* Problem:
Please return the lines, both ends included, that run from the one containing "RbMnCl₃·2H₂O(011) slab (space" to the last line of the data below, exactly and alone.

* Supplied entries:
┏━━
First-principles data

Ca2 Cu1 Fe1 O3 S1(100) slab (space group P4/nmm), Ca2 Cu1 Fe1 O3 S1 termination above Ca2 Cu1 Fe1 O3 S1, from the bulk band edges / HSE06 / conduction band minimum below the vacuum level 1.79 eV
C20H32CdN4O6S2 (space group P-1), (110) surface, ending in OH2 over OH2 and CH, from the bulk band edges / r2SCAN+rVV10 / conduction band minimum below the vacuum level 2.93 eV
CuP15 (space group P-1), (1-10) surface, ending in P over P, P, 2 P, P and P, from the bulk band edges / r2SCAN+rVV10 / conduction band minimum below the vacuum level 4.27 eV
K6Co2O5 (space group P42/mnm), (110) surface, ending in K6Co2O6 over K, from the bulk band edges / r2SCAN+U (remark: The ionisation energy lies outside the usual range, so it may be wrong) / conduction band minimum below the vacuum level 0.47 eV
RbMnCl₃·2H₂O(011) slab (space group P1̄), Rb termination above Cl, from the bulk band edges / HSE06 / conduction band minimum below the vacuum level 1.42 eV
Ba2P2O7 (space group Pnma), (011) surface, ending in half a plane of Ba over O, from the bulk band edges / HSE06 / conduction band minimum below the vacuum level -0.98 eV
weberite-type La₃NbO₇(110) slab (space group Pnma), half a plane of O termination above O, O, 2 O, 2 O, 2 La, La₂Nb₂, 2 La, 2 O, 2 O, O, O, 2 O and O, from the bulk band edges / HSE06 / conduction band minimum below the vacuum level 2.34 eV
Rb₂RuO₄ (rubidium ruthenate) (space group Pnma), (001) slab, Rb termination above 2 O, from the bulk band edges / r2SCAN / conduction band minimum below the vacuum level 2.14 eV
┗━━
* Task response:
RbMnCl₃·2H₂O(011) slab (space group P1̄), Rb termination above Cl, from the bulk band edges / HSE06 / conduction band minimum below the vacuum level 1.42 eV
Ba2P2O7 (space group Pnma), (011) surface, ending in half a plane of Ba over O, from the bulk band edges / HSE06 / conduction band minimum below the vacuum level -0.98 eV
weberite-type La₃NbO₇(110) slab (space group Pnma), half a plane of O termination above O, O, 2 O, 2 O, 2 La, La₂Nb₂, 2 La, 2 O, 2 O, O, O, 2 O and O, from the bulk band edges / HSE06 / conduction band minimum below the vacuum level 2.34 eV
Rb₂RuO₄ (rubidium ruthenate) (space group Pnma), (001) slab, Rb termination above 2 O, from the bulk band edges / r2SCAN / conduction band minimum below the vacuum level 2.14 eV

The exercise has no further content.